* What this task involves
Keeping every character intact, repeat the whole listing.

* Dataset section

━━━━━━━━

With r²SCAN ΔSCF on HSE06 geometries, we obtain for an O atom (bonded to 2 Si at 1.63 to 1.65 Å with an angle of 121°; 3.4 Å from the defect's centre; 1.8 Å into the Si from the interface) at a Si dangling bond (backed by three Si, a model of the Pb1 centre) (charge 0; spin moment 1 μB; 1.1 Å into the Si from the interface) in a stack of Si4O5N2 on Si(001) (remark: atoms' shifts narrowly missed their lab check; one small model of the interface; the mean of any spin-split line) a core-level O 1s binding-energy shift (relative to the same atom without the defect) of -0.06 eV.
With r²SCAN ΔSCF, we obtain for an O atom (neighbours In at 2.07 Å (which has 6 O), In at 2.09 Å (6 O), In at 2.12 Å (5 O)) in amorphous InGaZnO_x (In/Ga/Zn molar ratio 1/2/1) (defect-free, melt-quenched sample 1) (remark: not checked against measurements; a learned potential made the glass) a core-level O 1s binding-energy shift (relative to its element's mean in the defect-free film) of -0.84 eV.
Calculations on an O atom (neighbours Ga at 1.86 Å (which has 4 O), Ga at 1.98 Å (5 O), In at 2.23 Å (5 O), In at 2.26 Å (5 O); 2.31 Å from the defect) at an O vacancy holding one H (charge +1; as H on metal; the missing O was bonded to 3 In; nearest metals In at 1.9 Å, In at 2.2 Å, In at 2.3 Å, Ga at 2.9 Å and Ga at 3.5 Å) in amorphous InGaZnO4 (cooled at 3 K/ps) with LAK ΔSCF on r²SCAN geometries (remark: not checked against measurements; a learned potential made the glass; without the cell's charged background, about 0.2 eV higher per unit of positive charge) yield a core-level O 1s binding-energy shift (relative to its element's mean in the defect-free film) of 0.52 eV.
Calculations on an O atom (bonded to 1 Si at 1.65 Å and 2 Zn at 2.05 to 2.09 Å; bonded to the added Si; 1.5 Å into the amorphous InGaZn4O7 from the interface) at Si on Zn's site with added H (charge +3; 2.3 Å into the amorphous InGaZn4O7 from the interface) in a stack of amorphous Al2O3 on amorphous InGaZn4O7 with r²SCAN ΔSCF on HSE06 geometries (remark: atoms' shifts narrowly missed their lab check; one small model of the interface; includes a wider rearrangement of the stack) yield a core-level O 1s binding-energy shift (relative to the mean line inside the amorphous InGaZn4O7 without the defect) of 1.59 eV.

━━━━━━━━

* Response area
With r²SCAN ΔSCF on HSE06 geometries, we obtain for an O atom (bonded to 2 Si at 1.63 to 1.65 Å with an angle of 121°; 3.4 Å from the defect's centre; 1.8 Å into the Si from the interface) at a Si dangling bond (backed by three Si, a model of the Pb1 centre) (charge 0; spin moment 1 μB; 1.1 Å into the Si from the interface) in a stack of Si4O5N2 on Si(001) (remark: atoms' shifts narrowly missed their lab check; one small model of the interface; the mean of any spin-split line) a core-level O 1s binding-energy shift (relative to the same atom without the defect) of -0.06 eV.
With r²SCAN ΔSCF, we obtain for an O atom (neighbours In at 2.07 Å (which has 6 O), In at 2.09 Å (6 O), In at 2.12 Å (5 O)) in amorphous InGaZnO_x (In/Ga/Zn molar ratio 1/2/1) (defect-free, melt-quenched sample 1) (remark: not checked against measurements; a learned potential made the glass) a core-level O 1s binding-energy shift (relative to its element's mean in the defect-free film) of -0.84 eV.
Calculations on an O atom (neighbours Ga at 1.86 Å (which has 4 O), Ga at 1.98 Å (5 O), In at 2.23 Å (5 O), In at 2.26 Å (5 O); 2.31 Å from the defect) at an O vacancy holding one H (charge +1; as H on metal; the missing O was bonded to 3 In; nearest metals In at 1.9 Å, In at 2.2 Å, In at 2.3 Å, Ga at 2.9 Å and Ga at 3.5 Å) in amorphous InGaZnO4 (cooled at 3 K/ps) with LAK ΔSCF on r²SCAN geometries (remark: not checked against measurements; a learned potential made the glass; without the cell's charged background, about 0.2 eV higher per unit of positive charge) yield a core-level O 1s binding-energy shift (relative to its element's mean in the defect-free film) of 0.52 eV.
Calculations on an O atom (bonded to 1 Si at 1.65 Å and 2 Zn at 2.05 to 2.09 Å; bonded to the added Si; 1.5 Å into the amorphous InGaZn4O7 from the interface) at Si on Zn's site with added H (charge +3; 2.3 Å into the amorphous InGaZn4O7 from the interface) in a stack of amorphous Al2O3 on amorphous InGaZn4O7 with r²SCAN ΔSCF on HSE06 geometries (remark: atoms' shifts narrowly missed their lab check; one small model of the interface; includes a wider rearrangement of the stack) yield a core-level O 1s binding-energy shift (relative to the mean line inside the amorphous InGaZn4O7 without the defect) of 1.59 eV.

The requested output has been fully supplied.